PROMPT:
Lines that include the word "gives" should be copied from the listing that follows.

···

ML-HSE06 on a learned potential's paths predicts that V_O migration in orthorhombic NdGaO3 (ion charge: -2, path: the easiest) has a diffusion barrier of 0.46 eV.

ML-HSE06 + SOC gives an In0.1875Al0.375Ga0.4375As/AlSb heterostructure, coherently strained to (001)-oriented AlP (remark: this method failed a lab check) a valence band offset Ev(In0.1875Al0.375Ga0.4375As) − Ev(AlSb) of -0.84 eV.

ML-r²SCAN with hybrid band edges predicts that amorphous Sn0.9Sc0.1O1.95/1L WSe2 (remark: a learned potential made the glass; this method failed a lab check) has a conduction band offset (Sn0.9Sc0.1O1.95 relative to WSe2) of -1.79 eV.

ML-HSE06 hybrid DFT predicts that Ga4NiPdI16 (P63, hexagonal) has a predicted VBM–CBM gap of 1.99 eV.

ML-r2SCAN meta-GGA predicts that the (001) facet of orthorhombic perovskite HoGaO3 (from the bulk band edges) (remark: 4f levels left out) has an E_vac − E_VBM of 6.37 eV.

ML-r2SCAN meta-GGA gives a neutral selenium vacancy (Vac_Se) in V9P4Se8 (R3m, rhombohedral) (Se-rich) a defect formation energy of 2.75 eV.

ML-r2SCAN meta-GGA gives SrGd2O4 (Fd-3m, cubic) (at 300 K) a monoisotopic lattice thermal conductivity of 11.4 W/(m K).

ML-r²SCAN+rVV10 predicts that the (10-14) facet of NaIn5Te6 (R3m, rhombohedral) has an electron work function of 4.57 eV.

ML-HSE06 hybrid DFT predicts that KRbBa2Ca3Sb4 (C2, monoclinic) has an electronic part of the relative permittivity (εel) of 6.85.

ML-r²SCAN+U+rVV10 gives SrMgVF6 (Cccm, orthorhombic) a formation enthalpy of -3.68 eV atom⁻¹.

ML-r²SCAN+U predicts that Zn3Mo4W2S5O10 (P3m1, trigonal) has a predicted VBM–CBM gap of 1.22 eV.

ML-r²SCAN+rVV10 gives NpH2Br (R-3m, rhombohedral) an effective mass of electrons of 9.1 m_e.

ML-r2SCAN meta-GGA gives SrBe2N2 (Pnma) (at 300 K) a monoisotopic lattice thermal conductivity of 11.3 W/(m K).

ML-r2SCAN meta-GGA gives an Ag3Zn/amorphous ZrO2 stack, interfacial oxygen 7 nm⁻² (remark: a learned potential made the glass) a work per unit area to separate the interface without relaxation of 3.51 J m-2.

ML-r²SCAN+rVV10 predicts that Zr3AlN (001) with a RuAl (100) overlayer (remark: this method failed a lab check) has a W_sep of 5.63 J m-2.

ML-r²SCAN+rVV10 with HSE06 band edges gives the Al (001)/SnO (001) interface an n-SBH of -0.22 eV.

Estimates from a network trained on simulations for possibly hypothetical materials (not simulated directly).

Task: estimate the ML-r²SCAN result for RhOCl (space group F-43m).
Answer: bulk modulus B 67 GPa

···

RESPONSE TO THE TASK:
ML-HSE06 + SOC gives an In0.1875Al0.375Ga0.4375As/AlSb heterostructure, coherently strained to (001)-oriented AlP (remark: this method failed a lab check) a valence band offset Ev(In0.1875Al0.375Ga0.4375As) − Ev(AlSb) of -0.84 eV.
ML-r2SCAN meta-GGA gives a neutral selenium vacancy (Vac_Se) in V9P4Se8 (R3m, rhombohedral) (Se-rich) a defect formation energy of 2.75 eV.
ML-r2SCAN meta-GGA gives SrGd2O4 (Fd-3m, cubic) (at 300 K) a monoisotopic lattice thermal conductivity of 11.4 W/(m K).
ML-r²SCAN+U+rVV10 gives SrMgVF6 (Cccm, orthorhombic) a formation enthalpy of -3.68 eV atom⁻¹.
ML-r²SCAN+rVV10 gives NpH2Br (R-3m, rhombohedral) an effective mass of electrons of 9.1 m_e.
ML-r2SCAN meta-GGA gives SrBe2N2 (Pnma) (at 300 K) a monoisotopic lattice thermal conductivity of 11.3 W/(m K).
ML-r2SCAN meta-GGA gives an Ag3Zn/amorphous ZrO2 stack, interfacial oxygen 7 nm⁻² (remark: a learned potential made the glass) a work per unit area to separate the interface without relaxation of 3.51 J m-2.
ML-r²SCAN+rVV10 with HSE06 band edges gives the Al (001)/SnO (001) interface an n-SBH of -0.22 eV.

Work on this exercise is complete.